• WHAT YOU NEED TO DO:
Somewhere below are a line with "H 1.582 8.298 15.227" and a later line with "O 5.753 6.093 12.258". Output exactly those lines and all lines between them.

• DATA SHOWN:

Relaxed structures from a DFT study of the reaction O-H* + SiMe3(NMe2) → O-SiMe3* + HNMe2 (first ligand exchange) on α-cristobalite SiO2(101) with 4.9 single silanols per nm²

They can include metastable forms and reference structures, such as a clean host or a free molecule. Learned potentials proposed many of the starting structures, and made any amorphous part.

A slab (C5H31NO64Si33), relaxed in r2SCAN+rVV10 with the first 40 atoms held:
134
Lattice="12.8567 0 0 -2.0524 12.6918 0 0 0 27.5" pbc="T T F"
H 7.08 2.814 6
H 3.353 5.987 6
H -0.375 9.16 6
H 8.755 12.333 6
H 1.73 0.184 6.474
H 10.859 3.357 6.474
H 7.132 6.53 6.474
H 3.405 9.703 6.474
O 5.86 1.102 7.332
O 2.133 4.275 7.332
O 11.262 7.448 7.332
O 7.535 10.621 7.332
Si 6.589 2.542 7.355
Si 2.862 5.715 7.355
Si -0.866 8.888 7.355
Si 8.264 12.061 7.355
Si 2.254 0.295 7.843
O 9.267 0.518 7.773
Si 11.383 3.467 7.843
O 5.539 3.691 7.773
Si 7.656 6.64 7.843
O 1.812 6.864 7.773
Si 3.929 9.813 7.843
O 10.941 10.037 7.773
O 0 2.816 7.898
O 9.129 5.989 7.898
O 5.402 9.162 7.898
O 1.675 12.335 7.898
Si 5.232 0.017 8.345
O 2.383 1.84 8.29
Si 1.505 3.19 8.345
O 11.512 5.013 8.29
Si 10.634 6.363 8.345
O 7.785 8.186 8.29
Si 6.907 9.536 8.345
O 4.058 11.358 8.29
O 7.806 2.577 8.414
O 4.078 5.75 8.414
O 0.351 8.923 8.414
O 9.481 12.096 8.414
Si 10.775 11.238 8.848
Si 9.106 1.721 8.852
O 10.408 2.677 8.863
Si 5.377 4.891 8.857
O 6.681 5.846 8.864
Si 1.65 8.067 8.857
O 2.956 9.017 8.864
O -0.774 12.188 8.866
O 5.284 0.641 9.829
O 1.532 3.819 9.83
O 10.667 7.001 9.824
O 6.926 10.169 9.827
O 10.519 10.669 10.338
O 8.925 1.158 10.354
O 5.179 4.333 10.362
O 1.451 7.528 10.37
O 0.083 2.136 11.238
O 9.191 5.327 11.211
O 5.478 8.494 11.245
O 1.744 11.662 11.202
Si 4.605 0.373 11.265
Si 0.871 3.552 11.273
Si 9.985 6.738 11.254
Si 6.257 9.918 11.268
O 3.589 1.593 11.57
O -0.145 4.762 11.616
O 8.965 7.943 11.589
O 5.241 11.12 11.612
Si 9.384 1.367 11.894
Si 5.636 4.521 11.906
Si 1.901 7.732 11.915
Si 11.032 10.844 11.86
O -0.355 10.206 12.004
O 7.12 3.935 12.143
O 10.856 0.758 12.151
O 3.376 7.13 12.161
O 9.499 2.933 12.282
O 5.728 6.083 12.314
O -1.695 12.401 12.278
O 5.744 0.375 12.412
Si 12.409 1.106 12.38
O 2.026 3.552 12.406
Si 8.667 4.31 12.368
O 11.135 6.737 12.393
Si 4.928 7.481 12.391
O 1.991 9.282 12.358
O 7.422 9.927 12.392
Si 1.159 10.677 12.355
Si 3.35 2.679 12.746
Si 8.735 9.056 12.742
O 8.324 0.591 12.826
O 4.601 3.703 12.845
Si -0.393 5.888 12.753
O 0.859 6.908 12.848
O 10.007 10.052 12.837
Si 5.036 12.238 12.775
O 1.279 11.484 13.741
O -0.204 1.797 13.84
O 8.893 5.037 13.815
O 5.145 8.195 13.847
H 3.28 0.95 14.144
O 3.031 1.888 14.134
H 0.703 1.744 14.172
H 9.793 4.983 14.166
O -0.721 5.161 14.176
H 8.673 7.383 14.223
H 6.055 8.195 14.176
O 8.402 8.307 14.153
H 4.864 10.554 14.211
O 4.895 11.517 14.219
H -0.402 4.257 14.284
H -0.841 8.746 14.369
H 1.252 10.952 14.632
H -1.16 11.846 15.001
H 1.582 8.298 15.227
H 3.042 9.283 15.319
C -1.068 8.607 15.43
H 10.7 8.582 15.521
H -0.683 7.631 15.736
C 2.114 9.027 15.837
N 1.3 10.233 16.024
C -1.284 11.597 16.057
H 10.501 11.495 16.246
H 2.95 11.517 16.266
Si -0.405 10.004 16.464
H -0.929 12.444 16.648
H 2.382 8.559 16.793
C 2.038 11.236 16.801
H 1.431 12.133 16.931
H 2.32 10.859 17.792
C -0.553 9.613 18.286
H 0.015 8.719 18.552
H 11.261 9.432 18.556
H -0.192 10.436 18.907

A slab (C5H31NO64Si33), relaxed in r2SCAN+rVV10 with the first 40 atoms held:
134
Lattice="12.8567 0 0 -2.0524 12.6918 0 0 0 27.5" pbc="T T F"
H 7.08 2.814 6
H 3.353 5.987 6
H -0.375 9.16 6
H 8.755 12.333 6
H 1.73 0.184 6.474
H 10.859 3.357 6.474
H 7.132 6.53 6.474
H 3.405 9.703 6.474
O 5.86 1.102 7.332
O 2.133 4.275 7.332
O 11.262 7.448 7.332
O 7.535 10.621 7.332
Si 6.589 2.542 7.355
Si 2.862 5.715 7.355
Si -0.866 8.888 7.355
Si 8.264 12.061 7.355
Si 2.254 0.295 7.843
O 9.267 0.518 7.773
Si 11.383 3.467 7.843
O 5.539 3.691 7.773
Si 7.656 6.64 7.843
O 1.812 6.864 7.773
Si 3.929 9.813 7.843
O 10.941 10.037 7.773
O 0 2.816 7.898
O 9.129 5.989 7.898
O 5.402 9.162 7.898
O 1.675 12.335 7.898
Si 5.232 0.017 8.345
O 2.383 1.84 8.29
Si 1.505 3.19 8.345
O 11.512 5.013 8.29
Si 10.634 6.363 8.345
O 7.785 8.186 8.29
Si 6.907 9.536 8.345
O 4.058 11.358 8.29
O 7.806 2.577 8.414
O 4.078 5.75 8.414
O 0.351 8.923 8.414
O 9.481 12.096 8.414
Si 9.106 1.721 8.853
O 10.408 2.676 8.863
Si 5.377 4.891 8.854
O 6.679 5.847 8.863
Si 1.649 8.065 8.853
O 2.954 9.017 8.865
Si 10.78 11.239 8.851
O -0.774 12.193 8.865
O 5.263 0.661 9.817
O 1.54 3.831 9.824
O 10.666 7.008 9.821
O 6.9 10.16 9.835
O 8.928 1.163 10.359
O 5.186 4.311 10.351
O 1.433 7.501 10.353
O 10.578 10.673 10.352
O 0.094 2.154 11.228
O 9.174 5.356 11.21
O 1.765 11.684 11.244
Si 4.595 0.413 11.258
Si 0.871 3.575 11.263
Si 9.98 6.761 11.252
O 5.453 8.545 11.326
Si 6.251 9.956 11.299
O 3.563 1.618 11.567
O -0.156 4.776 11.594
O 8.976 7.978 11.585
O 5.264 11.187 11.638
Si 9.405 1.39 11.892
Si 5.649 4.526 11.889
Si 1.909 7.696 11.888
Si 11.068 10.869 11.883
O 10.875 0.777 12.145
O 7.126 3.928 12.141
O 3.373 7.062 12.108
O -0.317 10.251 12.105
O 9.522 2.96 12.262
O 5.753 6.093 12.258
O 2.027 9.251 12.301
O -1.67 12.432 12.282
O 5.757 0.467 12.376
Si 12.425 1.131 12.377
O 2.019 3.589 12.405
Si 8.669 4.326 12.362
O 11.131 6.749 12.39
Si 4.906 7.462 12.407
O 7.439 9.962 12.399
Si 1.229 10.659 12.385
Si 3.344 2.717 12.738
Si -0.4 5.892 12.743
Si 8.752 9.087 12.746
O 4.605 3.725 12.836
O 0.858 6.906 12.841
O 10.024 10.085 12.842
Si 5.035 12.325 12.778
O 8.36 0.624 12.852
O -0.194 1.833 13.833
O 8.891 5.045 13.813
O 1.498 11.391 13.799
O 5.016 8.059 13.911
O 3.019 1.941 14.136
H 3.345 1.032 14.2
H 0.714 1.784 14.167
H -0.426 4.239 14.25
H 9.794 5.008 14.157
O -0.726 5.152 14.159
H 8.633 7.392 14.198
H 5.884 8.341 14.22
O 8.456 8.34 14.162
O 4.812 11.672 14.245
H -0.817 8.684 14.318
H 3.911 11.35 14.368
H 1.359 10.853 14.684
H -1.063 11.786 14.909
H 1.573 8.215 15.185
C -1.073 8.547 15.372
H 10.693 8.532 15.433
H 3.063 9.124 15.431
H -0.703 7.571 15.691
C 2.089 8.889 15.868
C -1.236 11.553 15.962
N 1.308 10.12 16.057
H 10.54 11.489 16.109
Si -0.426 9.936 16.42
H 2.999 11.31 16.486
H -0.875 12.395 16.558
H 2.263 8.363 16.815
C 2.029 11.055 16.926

==

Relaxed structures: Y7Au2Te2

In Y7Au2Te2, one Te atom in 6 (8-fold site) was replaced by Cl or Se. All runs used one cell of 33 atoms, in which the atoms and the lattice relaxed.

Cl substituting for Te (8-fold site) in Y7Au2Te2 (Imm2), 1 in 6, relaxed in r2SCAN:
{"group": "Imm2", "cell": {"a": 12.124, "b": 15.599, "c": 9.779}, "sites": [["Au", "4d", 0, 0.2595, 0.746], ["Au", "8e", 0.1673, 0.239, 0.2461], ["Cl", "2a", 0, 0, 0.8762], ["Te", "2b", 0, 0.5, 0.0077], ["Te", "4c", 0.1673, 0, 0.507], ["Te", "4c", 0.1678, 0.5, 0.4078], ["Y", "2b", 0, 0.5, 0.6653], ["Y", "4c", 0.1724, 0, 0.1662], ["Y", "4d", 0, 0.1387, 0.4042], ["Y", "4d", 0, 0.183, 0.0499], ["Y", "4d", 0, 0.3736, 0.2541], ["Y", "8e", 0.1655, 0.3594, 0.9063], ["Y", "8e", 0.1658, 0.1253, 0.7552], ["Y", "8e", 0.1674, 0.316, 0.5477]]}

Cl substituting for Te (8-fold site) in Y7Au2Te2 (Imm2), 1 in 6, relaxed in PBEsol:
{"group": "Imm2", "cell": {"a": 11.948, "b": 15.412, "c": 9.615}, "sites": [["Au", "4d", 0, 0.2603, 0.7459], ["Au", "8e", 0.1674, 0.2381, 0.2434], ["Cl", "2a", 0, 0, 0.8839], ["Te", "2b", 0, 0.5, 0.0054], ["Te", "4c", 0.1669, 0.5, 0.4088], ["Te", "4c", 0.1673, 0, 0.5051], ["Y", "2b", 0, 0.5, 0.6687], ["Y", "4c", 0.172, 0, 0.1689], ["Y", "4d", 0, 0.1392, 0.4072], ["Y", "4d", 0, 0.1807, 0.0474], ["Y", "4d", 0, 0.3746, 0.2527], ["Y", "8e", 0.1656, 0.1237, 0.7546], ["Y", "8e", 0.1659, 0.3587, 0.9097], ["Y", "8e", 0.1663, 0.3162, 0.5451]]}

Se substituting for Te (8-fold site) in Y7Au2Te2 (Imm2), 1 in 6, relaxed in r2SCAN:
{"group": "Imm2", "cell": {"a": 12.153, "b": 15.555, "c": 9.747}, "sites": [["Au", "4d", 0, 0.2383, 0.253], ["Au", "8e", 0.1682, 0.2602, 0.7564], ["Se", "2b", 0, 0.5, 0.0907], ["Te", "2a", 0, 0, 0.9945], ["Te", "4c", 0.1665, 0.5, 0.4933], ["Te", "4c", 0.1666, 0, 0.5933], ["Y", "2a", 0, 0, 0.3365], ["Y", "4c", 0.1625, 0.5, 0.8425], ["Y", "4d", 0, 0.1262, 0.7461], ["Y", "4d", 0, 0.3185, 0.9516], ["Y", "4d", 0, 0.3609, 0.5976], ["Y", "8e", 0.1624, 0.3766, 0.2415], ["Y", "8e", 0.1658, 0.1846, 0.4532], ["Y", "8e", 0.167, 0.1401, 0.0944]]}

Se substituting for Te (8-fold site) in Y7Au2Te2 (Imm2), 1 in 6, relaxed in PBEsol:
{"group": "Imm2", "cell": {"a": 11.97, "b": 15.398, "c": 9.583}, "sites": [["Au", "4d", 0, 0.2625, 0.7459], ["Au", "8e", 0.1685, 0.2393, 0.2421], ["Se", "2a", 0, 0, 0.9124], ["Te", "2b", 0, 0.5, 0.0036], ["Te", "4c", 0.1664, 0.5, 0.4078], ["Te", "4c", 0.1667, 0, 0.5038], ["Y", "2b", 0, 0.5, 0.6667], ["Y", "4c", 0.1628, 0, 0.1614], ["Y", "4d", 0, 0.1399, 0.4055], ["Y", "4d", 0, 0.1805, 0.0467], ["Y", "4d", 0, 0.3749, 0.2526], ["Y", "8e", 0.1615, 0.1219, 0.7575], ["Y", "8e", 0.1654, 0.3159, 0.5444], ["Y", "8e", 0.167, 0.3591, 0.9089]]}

• ANSWER TO THIS EXERCISE:
H 1.582 8.298 15.227
H 3.042 9.283 15.319
C -1.068 8.607 15.43
H 10.7 8.582 15.521
H -0.683 7.631 15.736
C 2.114 9.027 15.837
N 1.3 10.233 16.024
C -1.284 11.597 16.057
H 10.501 11.495 16.246
H 2.95 11.517 16.266
Si -0.405 10.004 16.464
H -0.929 12.444 16.648
H 2.382 8.559 16.793
C 2.038 11.236 16.801
H 1.431 12.133 16.931
H 2.32 10.859 17.792
C -0.553 9.613 18.286
H 0.015 8.719 18.552
H 11.261 9.432 18.556
H -0.192 10.436 18.907

A slab (C5H31NO64Si33), relaxed in r2SCAN+rVV10 with the first 40 atoms held:
134
Lattice="12.8567 0 0 -2.0524 12.6918 0 0 0 27.5" pbc="T T F"
H 7.08 2.814 6
H 3.353 5.987 6
H -0.375 9.16 6
H 8.755 12.333 6
H 1.73 0.184 6.474
H 10.859 3.357 6.474
H 7.132 6.53 6.474
H 3.405 9.703 6.474
O 5.86 1.102 7.332
O 2.133 4.275 7.332
O 11.262 7.448 7.332
O 7.535 10.621 7.332
Si 6.589 2.542 7.355
Si 2.862 5.715 7.355
Si -0.866 8.888 7.355
Si 8.264 12.061 7.355
Si 2.254 0.295 7.843
O 9.267 0.518 7.773
Si 11.383 3.467 7.843
O 5.539 3.691 7.773
Si 7.656 6.64 7.843
O 1.812 6.864 7.773
Si 3.929 9.813 7.843
O 10.941 10.037 7.773
O 0 2.816 7.898
O 9.129 5.989 7.898
O 5.402 9.162 7.898
O 1.675 12.335 7.898
Si 5.232 0.017 8.345
O 2.383 1.84 8.29
Si 1.505 3.19 8.345
O 11.512 5.013 8.29
Si 10.634 6.363 8.345
O 7.785 8.186 8.29
Si 6.907 9.536 8.345
O 4.058 11.358 8.29
O 7.806 2.577 8.414
O 4.078 5.75 8.414
O 0.351 8.923 8.414
O 9.481 12.096 8.414
Si 9.106 1.721 8.853
O 10.408 2.676 8.863
Si 5.377 4.891 8.854
O 6.679 5.847 8.863
Si 1.649 8.065 8.853
O 2.954 9.017 8.865
Si 10.78 11.239 8.851
O -0.774 12.193 8.865
O 5.263 0.661 9.817
O 1.54 3.831 9.824
O 10.666 7.008 9.821
O 6.9 10.16 9.835
O 8.928 1.163 10.359
O 5.186 4.311 10.351
O 1.433 7.501 10.353
O 10.578 10.673 10.352
O 0.094 2.154 11.228
O 9.174 5.356 11.21
O 1.765 11.684 11.244
Si 4.595 0.413 11.258
Si 0.871 3.575 11.263
Si 9.98 6.761 11.252
O 5.453 8.545 11.326
Si 6.251 9.956 11.299
O 3.563 1.618 11.567
O -0.156 4.776 11.594
O 8.976 7.978 11.585
O 5.264 11.187 11.638
Si 9.405 1.39 11.892
Si 5.649 4.526 11.889
Si 1.909 7.696 11.888
Si 11.068 10.869 11.883
O 10.875 0.777 12.145
O 7.126 3.928 12.141
O 3.373 7.062 12.108
O -0.317 10.251 12.105
O 9.522 2.96 12.262
O 5.753 6.093 12.258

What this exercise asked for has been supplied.